Exactly as they appear below, repeat the lines from the one with "- K2Pt(CN)6 (space" through the one with "- Ba₂Mg(AsO₄)₂ (space", and no others.

Data shown: Begin

- Cu alloyed with Re (T = 800 K): ML-r2SCAN free energy of segregation to grain boundaries -0.3 eV
- Ta alloyed with La (T = 400 K): ML-r2SCAN free energy of segregation to grain boundaries -1.4 eV
- V in Ti at 800 K: ML-r2SCAN free energy of segregation to grain boundaries -0.2 eV
- Pt alloyed with V (T = 600 K): ML-r2SCAN free energy of segregation to grain boundaries 0.0 eV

ML-hybrid DFT (HSE06) predicts that BaIn2Si2O8 (space group P-3, no. 147) has a predicted band gap of 4.88 eV.
ML-r²SCAN+rVV10 predicts that 1L TiS3/TaSe2 has an unrelaxed work of separation W_sep of 0.29 J m-2.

Task: estimate the ML-r2SCAN meta-GGA result for GeZn$_{11}$Zr$_{4}$ (space group Pmmm, orthorhombic).
Answer: shear modulus 66 GPa

Q: What does ML-r2SCAN meta-GGA give for MnZn$_{4}$ (space group Cmcm, orthorhombic)?
A: The shear modulus is 44.6 GPa.

Task: estimate the ML-r²SCAN+U result for Ca$_{8}$LiMn$_{2}$O$_{15}$ScV$_{3}$ (space group Cm, monoclinic).
Answer: shear modulus 81 GPa

Q: What does ML-r2SCAN meta-GGA give for Sr2PH (space group P2/c)?
A: The shear modulus is 25.3 GPa.

Task: estimate the ML-r2SCAN meta-GGA result for Pt₃SmSi (space group P4mm).
Answer: shear modulus 67 GPa

Q: What does ML-r2SCAN meta-GGA give for AgHg$_{2}$Zr$_{5}$ (space group I4/mmm, tetragonal)?
A: The shear modulus is 40.9 GPa.

Q: What does ML-r²SCAN+rVV10 give for AsCa$_{3}$I$_{3}$ (space group C222$_{1}$, orthorhombic)?
A: The shear modulus is 16.5 GPa.

Q: What does ML-r2SCAN meta-GGA give for Au$_{2}$Gd$_{3}$Zn (space group P4/mmm, tetragonal)?
A: The shear modulus is 31.4 GPa.

Task: estimate the ML-r²SCAN+rVV10 result for AgS$_{2}$Sc (space group C2/c, monoclinic).
Answer: shear modulus 24.9 GPa

Task: estimate the ML-r²SCAN+U result for Li2ZnTi4O4(PO4)4 (space group P1).
Answer: shear modulus 55 GPa

Q: What does ML-r2SCAN meta-GGA give for Pd$_{2}$Si$_{3}$Zr$_{2}$ (space group Cmcm, orthorhombic)?
A: The shear modulus is 82 GPa.

Task: estimate the ML-r2SCAN meta-GGA result for BaFe$_{4}$Ir$_{4}$ (space group I4/mmm, tetragonal).
Answer: shear modulus 50 GPa

Q: What does ML-r2SCAN meta-GGA give for Mn$_{2}$VY$_{6}$ (space group Immm, orthorhombic)?
A: The shear modulus is 26.3 GPa.

Q: What does ML-r2SCAN meta-GGA give for Bi$_{2}$CrMn (space group Pmmm, orthorhombic)?
A: The shear modulus is 20.2 GPa.

Task: estimate the ML-r2SCAN meta-GGA result for Ge$_{8}$La$_{18}$Pd$_{3}$Sc$_{2}$W (space group Immm, orthorhombic).
Answer: shear modulus 24.9 GPa

Task: estimate the ML-r2SCAN meta-GGA result for Sr10(PO4)6S (space group P-3).
Answer: shear modulus 39.4 GPa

Surrogate-model predictions for real and hypothetical materials

ML-r²SCAN with hybrid band edges gives the 1L-MoSe2/amorphous Tb2O3 interface (remark: a learned potential made the glass; this method failed a lab check; 4f levels left out) a conduction band offset (Tb2O3 minus MoSe2) of 2.83 eV.
ML-r²SCAN with hybrid band edges gives the 1L-MoSe2/amorphous Sc0.6Mg0.4O1.3 interface (remark: a learned potential made the glass; this method failed a lab check) a conduction band offset (Sc0.6Mg0.4O1.3 minus MoSe2) of 2.74 eV.
ML-r²SCAN with hybrid band edges predicts that the Ge/amorphous Mg0.7Al0.3O1.15 interface (remark: a learned potential made the glass; this method failed a lab check) has a conduction band offset (Mg0.7Al0.3O1.15 minus Ge) of 2.49 eV.
ML-r²SCAN with hybrid band edges predicts that the SiGe/amorphous Mg0.7Y0.3O1.15 interface (remark: a learned potential made the glass; this method failed a lab check) has a conduction band offset (Mg0.7Y0.3O1.15 minus SiGe) of 1.92 eV.
ML-r²SCAN with hybrid band edges gives amorphous Al0.9Pr0.1O1.5 on Si (remark: a learned potential made the glass; this method failed a lab check; 4f levels left out) a conduction band offset (Al0.9Pr0.1O1.5 minus Si) of 1.67 eV.
ML-r²SCAN with hybrid band edges gives the 1L-WS2/amorphous Er0.7Al0.3O0.91N0.39 interface (remark: a learned potential made the glass; this method failed a lab check; 4f levels left out) a conduction band offset (Er0.7Al0.3O0.91N0.39 minus WS2) of 2.46 eV.
ML-r²SCAN with hybrid band edges predicts that the GaN/amorphous Hf0.6Zn0.4O0.97N0.42 interface (remark: a learned potential made the glass; this method failed a lab check) has a conduction band offset (Hf0.6Zn0.4O0.97N0.42 minus GaN) of 0.83 eV.
ML-r²SCAN with hybrid band edges predicts that amorphous Hf1O1.22N0.52 on monolayer WS2 (remark: a learned potential made the glass; this method failed a lab check) has a conduction band offset (Hf1O1.22N0.52 minus WS2) of 1.54 eV.
ML-r²SCAN with hybrid band edges gives the GaN/amorphous Ga0.6Zr0.4O1.7 interface (remark: a learned potential made the glass; this method failed a lab check) a conduction band offset (Ga0.6Zr0.4O1.7 minus GaN) of 1.10 eV.
ML-r²SCAN with hybrid band edges predicts that the InGaAs2/amorphous AlNdO3 interface (remark: a learned potential made the glass; this method failed a lab check; 4f levels left out) has a conduction band offset (AlNdO3 minus InGaAs2) of 2.92 eV.
ML-r²SCAN with hybrid band edges predicts that the 4H-SiC/amorphous Ge0.8Si0.2O2 interface (remark: a learned potential made the glass; this method failed a lab check) has a conduction band offset (Ge0.8Si0.2O2 minus 4H-SiC) of 0.52 eV.
ML-r²SCAN with hybrid band edges gives the Si3Ge/amorphous Zr0.8Dy0.2O1.9 interface (remark: a learned potential made the glass; this method failed a lab check; 4f levels left out) a conduction band offset (Zr0.8Dy0.2O1.9 minus Si3Ge) of 1.50 eV.
ML-r²SCAN with hybrid band edges gives the Ge7Sn/amorphous Ta0.7Sm0.3O2.2 interface (remark: a learned potential made the glass; this method failed a lab check; 4f levels left out) a conduction band offset (Ta0.7Sm0.3O2.2 minus Ge7Sn) of 2.42 eV.
ML-r²SCAN with hybrid band edges predicts that the InGaAs2/amorphous Zr0.7Ga0.3O1.35N0.34 interface (remark: a learned potential made the glass; this method failed a lab check) has a conduction band offset (Zr0.7Ga0.3O1.35N0.34 minus InGaAs2) of 1.99 eV.
ML-r²SCAN with hybrid band edges predicts that the 4H-SiC/amorphous Zr0.6La0.4O1.8 interface (remark: a learned potential made the glass; this method failed a lab check) has a conduction band offset (Zr0.6La0.4O1.8 minus 4H-SiC) of 0.34 eV.
ML-r²SCAN with hybrid band edges gives amorphous Lu1O0.6N0.6 on Ge7Sn (remark: a learned potential made the glass; this method failed a lab check) a conduction band offset (Lu1O0.6N0.6 minus Ge7Sn) of 1.99 eV.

## orthorhombic NiCrTiSe₄ (No. 74)
ML-r2SCAN meta-GGA results
universal anisotropy index: 0.156

## Sn3B9Mo6W7Au2 (Cmcm)
ML-r2SCAN meta-GGA results
universal anisotropy index: 0.81

## Co3RhPd2In3 (P-62m)
ML-r2SCAN meta-GGA results
universal anisotropy index: 0.81

## orthorhombic LiCa₂LaSiBi₆ (No. 63)
ML-r2SCAN+rVV10 results
universal anisotropy index: 1.19

## orthorhombic Ac₃RhO₆ (No. 64)
ML-r2SCAN meta-GGA results
universal anisotropy index: 1.16

## tetragonal TiFe₂Cu (No. 123)
ML-r2SCAN meta-GGA results
universal anisotropy index: 2.47

## monoclinic CaYFeNbO₆ (No. 7)
ML-r2SCAN+U results
universal anisotropy index: 0.155

## tetragonal Ca₂Cu₃ZnAl₄ (No. 115)
ML-r2SCAN meta-GGA results
universal anisotropy index: 0.39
Estimates from a network trained on simulations for materials that may not exist:

ML-r2SCAN+rVV10 run on melt-quenched amorphous indium-arsenic-tellurium-selenium (5 at.% In, 31 at.% As, 22 at.% Te and 42 at.% Se) (remark: a learned potential made the glass) finished: elastic modulus = 18.0 GPa
ML-r2SCAN+rVV10 run on amorphous Mo83P17 oxide (remark: a learned potential made the glass) finished: elastic modulus = 42.2 GPa
ML-r2SCAN+rVV10 run on melt-quenched amorphous InTe₉ (remark: a learned potential made the glass) finished: elastic modulus = 20.4 GPa
ML-r2SCAN+rVV10 run on amorphous Al51Yb28B13Si8 oxide (remark: a learned potential made the glass) finished: elastic modulus = 110 GPa
ML-r2SCAN+rVV10 run on amorphous Sb20W14Se66 (remark: a learned potential made the glass) finished: elastic modulus = 22.1 GPa
ML-r²SCAN run on amorphous aluminum-zirconium-gold (70 at.% Al, 18 at.% Zr and 12 at.% Au) (remark: a learned potential made the glass; the modulus is about 15% above a fully relaxed glass's) finished: elastic modulus = 112 GPa
ML-r2SCAN+rVV10 run on melt-quenched amorphous Nb-Bi-O (cation ratio Nb:Bi = 57:43) (remark: a learned potential made the glass) finished: elastic modulus = 60 GPa
ML-r2SCAN+rVV10 run on melt-quenched amorphous Hf-Mg-La-O (cation ratio Hf:Mg:La = 69:20:11) (remark: a learned potential made the glass) finished: elastic modulus = 134 GPa
ML-r2SCAN+rVV10 run on melt-quenched amorphous Zr₂₉La₉.₇O₃₈.₆N₂₂.₇ (remark: a learned potential made the glass) finished: elastic modulus = 121 GPa
ML-r2SCAN+rVV10 run on melt-quenched amorphous Ta-Y-Mg-O (cation ratio Ta:Y:Mg = 45:44:11) (remark: a learned potential made the glass) finished: elastic modulus = 109 GPa
ML-r2SCAN+rVV10 run on melt-quenched amorphous zinc-zirconium-hydrogen (65 at.% Zn, 11 at.% Zr and 24 at.% H, ρ = 2.216 g/cm³) (remark: a learned potential made the glass) finished: elastic modulus = 100 GPa
ML-r²SCAN run on amorphous iron-niobium-germanium-boron (72 at.% Fe, 9 at.% Nb, 7 at.% Ge and 12 at.% B) (remark: a learned potential made the glass; the modulus is about 15% above a fully relaxed glass's) finished: elastic modulus = 148 GPa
# Predictions of a model fitted to DFT for real and hypothetical materials (not first-principles results)

- V2Mo2W3 (space group Pmmn): ML-r2SCAN meta-GGA least unscreened plasma energy over polarisations 6.07 eV
- H₁₉C₂₇S₃Br₃N₁₆ (space group P2₁/c, #14): ML-r2SCAN+rVV10 universal anisotropy index 3.2
- Tm₃HfZr₉Sc₃ (space group Cmcm, #63): ML-r2SCAN meta-GGA density 7.05 g/cm³
- Ti3Fe4Ni5Ru9 (space group P-6m2): ML-r2SCAN meta-GGA states at Fermi level 0.73 per eV per atom
- hexagonal La(0001)/La₂O₂Se(011̄1) interface: ML-r2SCAN+rVV10 interface dipole 1.17 eV
- Li₂BaSnS₄ (space group I4̄2m, #121): ML-r2SCAN meta-GGA elastic constant (C12) 25 GPa
- K2Pt(CN)6 (space group P-31m): ML-HSE06 hybrid DFT predicted band gap with spin-orbit coupling 7.14 eV
- Ba₂Mg(AsO₄)₂ (space group C2/m, #12): ML-r2SCAN shifted to the HSE06 gap direct absorption at 589 nm 0.0 per μm
- Nb₉Re₃GeN₃ (space group Pnma, #62): ML-r2SCAN meta-GGA vibrational free energy (298 K) 6 meV/atom
- CuAu(001)/rhombohedral MoS₂(0001) interface: ML-r2SCAN+rVV10 shortest distance across 2.28 Å
- K₂Zn(SO₃)₂ (space group R3̄m, #166), temp. 300 K: ML-r2SCAN meta-GGA heat capacity weighted anharmonic linewidth percent of frequency 6.38
- TaW₅B₂ (space group P4̄m2, #115): ML-r2SCAN meta-GGA permittivity at 633 nm (ε1) 3.9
Estimates from a network trained on simulations (not simulated directly):

We ran ML-DFT-r2SCAN on Na6S4Zn in P63mc and found that its electronic permittivity is 3.60.
When P6S18Zn4 (001) in C2/m (from the bulk band edges) is calculated with ML-DFT-HSE06, the ionization potential is 6.68 eV.
When CaSTe in P21/c is calculated with ML-r2SCAN and r2SCAN+rVV10, the static dielectric constant is 19.4.
When O8TaU2 in P42/mmc is calculated with ML-r2SCAN+U+rVV10, the bulk modulus is 180 GPa.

compound & symmetry & system & theory & result \\
\hline
FeGaBO4 & R-3, No. 148 & (0001) surface & ML-r2SCAN meta-GGA & IP 3.81 eV \\
Ru2TeSe3 & Pm, No. 6 & (102) surface & ML-r²SCAN+rVV10 & γ_surf 1.12 J m⁻² \\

## monolayer SnSe on ZrSiS
ML-r2SCAN+rVV10 results
unrelaxed work of separation: 0.39 J/m²

## Li(110) on ZrO2(001) (tetragonal zirconia structure)
ML-r2SCAN+rVV10 results
remark: this method failed a lab check
work of separation: 1.48 J/m²

## MgAgBi (space group F-43m)
ML-HSE06+D3 results
estimated band gap: 0.00 eV

## tetragonal TiAl₃ (space group No. 139), Al_Ti–Ti_Al double antisite, charge: 0
ML-r2SCAN results
energy to exchange two nearby atoms: 2.28 eV

## triclinic ordered Hf₀.₈₇₅Ti₀.₁₂₅O₂ (space group No. 1), Nb_Hf defect
ML-r2SCAN with HSE06 band edges results
remark: further charges may be stable
transition level above valence band (+1/0): 3.76 eV

## monoclinic Cd₂Si₉H₄N₈O₇ (space group No. 4), (102) surface plane
ML-r2SCAN results
surface energy: 1.44 J/m²

## monoclinic SrCa₃Hf₄O₁₂ (space group No. 6)
ML-r2SCAN+rVV10 results
hole mass: 3.04 m_e

## tetragonal WO₂ (space group No. 92), Nb_W defect
ML-DD-RSH-CAM results
remark: further charges may be stable
transition level above valence band (+1/0): 0.38 eV

## orthorhombic BaAl₇Fe₂₃Ge₉ (space group No. 38)
ML-HSE06 results
estimated band gap: 0.00 eV

## trigonal Sc₂CrO₆ (space group No. 150)
ML-r2SCAN results
static dielectric constant: 49.4

## monolayer WS2 on TaC(100)
ML-r2SCAN+rVV10 with HSE06 band edges results
remark: this method failed a lab check
electron barrier: 0.22 eV

## InP/MgS₀.₃₇₅Se₀.₃₁₂₅Te₀.₃₁₂₅ heterojunction, coherently strained to (001)-oriented In₀.₆₂₅Ga₀.₃₇₅P
ML-HSE06 + spin-orbit coupling results
remark: this method failed a lab check
hole barrier from the first layer into the second: 0.51 eV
Output of a DFT surrogate for real and hypothetical materials

| compound | symmetry | case | method | result |
|---|---|---|---|---|
| Sc4Ni3Ge8 | Pmm2 | - | ML-r²SCAN | ρ_calc 6.26 g/cc |
| Zr6TiAl5 | Immm | - | ML-r²SCAN | DOS at EF 0.713 per eV per atom |
| BiTeBr | Pnma | - | ML-r2SCAN+rVV10 | maximum phonon gap width Δω_max 6 cm-1 |
| MnCrO3 | P-1 | - | ML-r2SCAN+U | highest LO phonon frequency at Γ 710 cm-1 |
| Nb3NiB2 | Fmm2 | - | ML-r²SCAN | solar absorptance of an opaque sample 41.6 % |
| MgNi2Sb2 | C2/m | - | ML-r²SCAN | ε2 at 3 eV excluding the intraband (Drude) term 12.2 |
| La2Ru2B2C | C2/m | - | ML-r²SCAN | net magnetic moment μ 0.000 μB per atom |
| WSb2O6 | R-3 | absolute temperature 300 K | ML-r2SCAN+U | median phonon group velocity (heat-carrying modes) 2.23 km/s |
| V2W6Cr | Fmmm | - | ML-r²SCAN | min. plasma freq. 6.24 eV |
| RuGe | P21/c | - | ML-r²SCAN | solar absorptance of an opaque sample 50.0 % |
| Ge21H23NO5S | P1 | - | ML-r2SCAN+rVV10 | atomic volume 15.2 Å^3/atom |
| C14H10ClBaN2O3S | P-1 | - | ML-r2SCAN+rVV10 shifted to the HSE06 gap | Δn(λ → ∞) 0.42 |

Values estimated by a neural network for real and hypothetical materials (not simulated directly)

CaLu2HfSe6 in C2
functional: ML-r2SCAN, without spin-orbit coupling, over all directions
effective mass of electrons: 0.59 m0

Pt(111) on ZrC(001) (rock salt structure)
functional: ML-r2SCAN+rVV10
remark: this method failed a lab check
ideal work of separation (W_sep): 3.45 J/m²

V3Mn in P2/m
functional: ML-DFT-r2SCAN
ρ(300 K): 20.2 uOhm cm

Mg2Pt5In in Pbam
functional: ML-DFT-r2SCAN
bulk modulus B: 177 GPa

largely disordered W3In gate on a-ZrO2
functional: ML-DFT-r2SCAN
remark: a learned potential made the glass
unrelaxed W_sep: 1.88 J/m²

RbHTe in Pbca, (101) surface
functional: ML-r2SCAN+rVV10
surface formation energy: 0.21 J/m²

ZnO(10-10)/KH(100) stack
functional: ML-r2SCAN+rVV10 with HSE06 band edges
valence-band edge of ZnO above that of KH: 0.53 eV

RbCaBi in P4/nmm
functional: ML-DFT-r2SCAN
clamped-ion dielectric permittivity ε(∞): 6.18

# Approximate values from a learned model (not calculations)

According to ML-r²SCAN, the (312̄) surface plane of C₅H₄CuNS [C2/c, monoclinic] has an IP of 4.41 eV.

According to ML-r²SCAN+rVV10, the (110) surface plane of Na₂ZnCl₂F₂ [I4/mmm, tetragonal] has an IP of 7.29 eV.

At the ML-r²SCAN level, the (110) surface plane of Cu₂CdCl₄ [P4̄2m, tetragonal] shows an IP of 5.48 eV.

At the ML-r²SCAN+rVV10 level, the (001) surface plane of BaSn₂N₂(NH)₂ [P2₁/m, monoclinic] shows an IP of 3.23 eV.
| compound | space group | case | functional | remark | result |
|---|---|---|---|---|---|
| TaRuRhAl | #162 | - | ML-DFT-r2SCAN | - | B_0 244 GPa |
| GdAlH6 | #166 | - | ML-DFT-HSE06 | - | estimated band gap 3.00 eV |
| Cs2NaAsS4 | C2/m | Na on S's site | ML-DD-RSH-CAM | further charges may be stable | (+/0) charge transition level above the VBM 2.82 eV |
| SrTiWO6 | #163 | - | ML-DFT-r2SCAN | - | formation energy per atom -3.00 eV/atom |
| Y2Al3Ag | #20 | - | ML-DFT-PBEsol | - | B_0 81 GPa |
| LaAlO3/YLuO3 on PbZr0.5Sn0.5O3(001) | - | - | an ML model of a dielectric-dependent hybrid + SOC | this method failed a lab check | ΔE_v (LaAlO3 relative to YLuO3) -0.15 eV |
| Rb2ZnO2 | #60 | neutral V(Rb) center, rubidium-rich environment | ML-DFT-r2SCAN | - | E_f 2.79 eV |
| As4Te3Se3 | P3112 | - | ML-DD-RSH-CAM with spin-orbit coupling | - | estimated band gap 0.62 eV |
| Fe (110) on K-terminated KMgF3 (001) (cubic perovskite structure) | - | - | ML-r²SCAN+rVV10 | this method failed a lab check | work of separation 0.35 J/m^2 |
| amorphous Y48Ge30Sn12Mg10 oxide | - | - | ML-DFT-r2SCAN | a learned potential made the glass | static relative permittivity ε_r 14.4 |
| zirconium-selenium-sulfur glass (12 at.% Zr, 72 at.% Se and 16 at.% S) | - | - | ML-r²SCAN+rVV10 | a learned potential made the glass | formation energy relative to the pure elements -0.25 eV/atom |
| Lu2O2Te | #139 | - | ML-DFT-HSE06 | - | ε_∞ 6.38 |
| La8PtGe3Te4 | #166 | - | ML-r²SCAN+rVV10 | - | estimated band gap 0.00 eV |
| Na2Sc2CO2 | R-3m | - | ML-DFT-PBEsol | - | B_0 91 GPa |
| Dy3GaSn5MoIr7 | Cm | - | ML-r²SCAN+rVV10 | - | elastic shear modulus 58 GPa |
| Sb-doped Cu at 750 K | - | - | ML-DFT-r2SCAN | - | free energy of grain boundary segregation -0.71 eV |
| Ti (0001) on BaSO4 (100) (baryte structure) | - | - | ML-r²SCAN+rVV10 with HSE06 band edges | - | φ_Bn 2.42 eV |
| CdSnAs2 (110) with a ThTe (100) overlayer | - | - | ML-r²SCAN+rVV10 | this method failed a lab check | work of separation 2.72 J/m^2 |
| MgTeO4 | #63 | V(Mg) center | ML-DFT-HSE06 | further charges may be stable | (0/−) charge transition level above the VBM 1.31 eV |
| As2O5 | Fdd2 | (010) surface, from the bulk band edges | ML-DFT-HSE06 | - | ionisation energy 11.24 eV |
| Sm3MnAlS7 | P63 | neutral Sm vacancy, Sm-rich | ML-DFT-r2SCAN | - | E_f 8.04 eV |
| ZrNiGe | P63mc | (10-10) surface | ML-DFT-r2SCAN | - | surface energy per unit area 2.28 J/m^2 |
| double-layer ZrTeSe | - | - | ML-r²SCAN+rVV10 | this method failed a lab check | work of separation 0.295 J/m^2 |
| Zr3Ni2Zn4 | #12 | - | ML-DFT-r2SCAN | - | formation energy per atom -0.35 eV/atom |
# Machine-learning estimates for materials that may not exist

ML-DFT-HSE06 predicts that Cu_Te in Al2Te5 (C2/m) (remark: further charges may be stable) has a (+1/0) charge transition level above the VBM of 0.46 eV.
Estimates, from a fitted model

The ML-estimated formation enthalpy of RbSmF4 is -4.0 eV/atom.
Importantly, the ML-estimated band gap of Mo0.6W0.4S2 is 2.06 eV.
# ML-estimated Debye temperature of TbCu7NiRu2: 290 K
Specification: ML-estimated formation enthalpy of SmIn3Sb4, -0.34 eV/at.
Datasheet — Ba6Ti6Ni5O16
ML-estimated highest zone-centre phonon frequency ........ 673 cm⁻¹
At ambient conditions the ML-estimated Vickers hardness of SmB2Ru2 is 10 GPa.
NaP3Ni3O10F4: ML-estimated average atomic volume = 11.76 Å³
BaH6Cl2O3 features an ML-estimated bandgap of 6.85 eV.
Task: estimate the ML-r²SCAN result for an In2(CO3)3(21-31) slab in R32.
Answer: specific surface energy 0.66 J/m²

Q: What does ML-r²SCAN give for a GeW2O6(110) slab in Pbcn?
A: The specific surface energy is 0.88 J/m².

Task: estimate the ML-r²SCAN result for a GePd3Rh12(121) slab in P2/m.
Answer: specific surface energy 1.92 J/m²

Q: What does ML-r²SCAN+rVV10 give for a PdSiO4(0001) slab in R-3m?
A: The specific surface energy is 0.22 J/m².

Task: estimate the ML-r²SCAN result for a Ca3NpO6(112) slab in P-4m2.
Answer: specific surface energy 0.97 J/m²

Task: estimate the ML-r²SCAN+rVV10 result for an Ag2HgSnTe2Se2(100) slab in C2.
Answer: specific surface energy 0.30 J/m²

Q: What does ML-r²SCAN give for a BaAuH(10-13) slab in P6_3/mmc?
A: The specific surface energy is 0.47 J/m².

Q: What does ML-r²SCAN give for a Hg3Be2S5(101) slab in P2_1?
A: The specific surface energy is 0.31 J/m².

Data shown: End

» **Task solution**
- K2Pt(CN)6 (space group P-31m): ML-HSE06 hybrid DFT predicted band gap with spin-orbit coupling 7.14 eV
- Ba₂Mg(AsO₄)₂ (space group C2/m, #12): ML-r2SCAN shifted to the HSE06 gap direct absorption at 589 nm 0.0 per μm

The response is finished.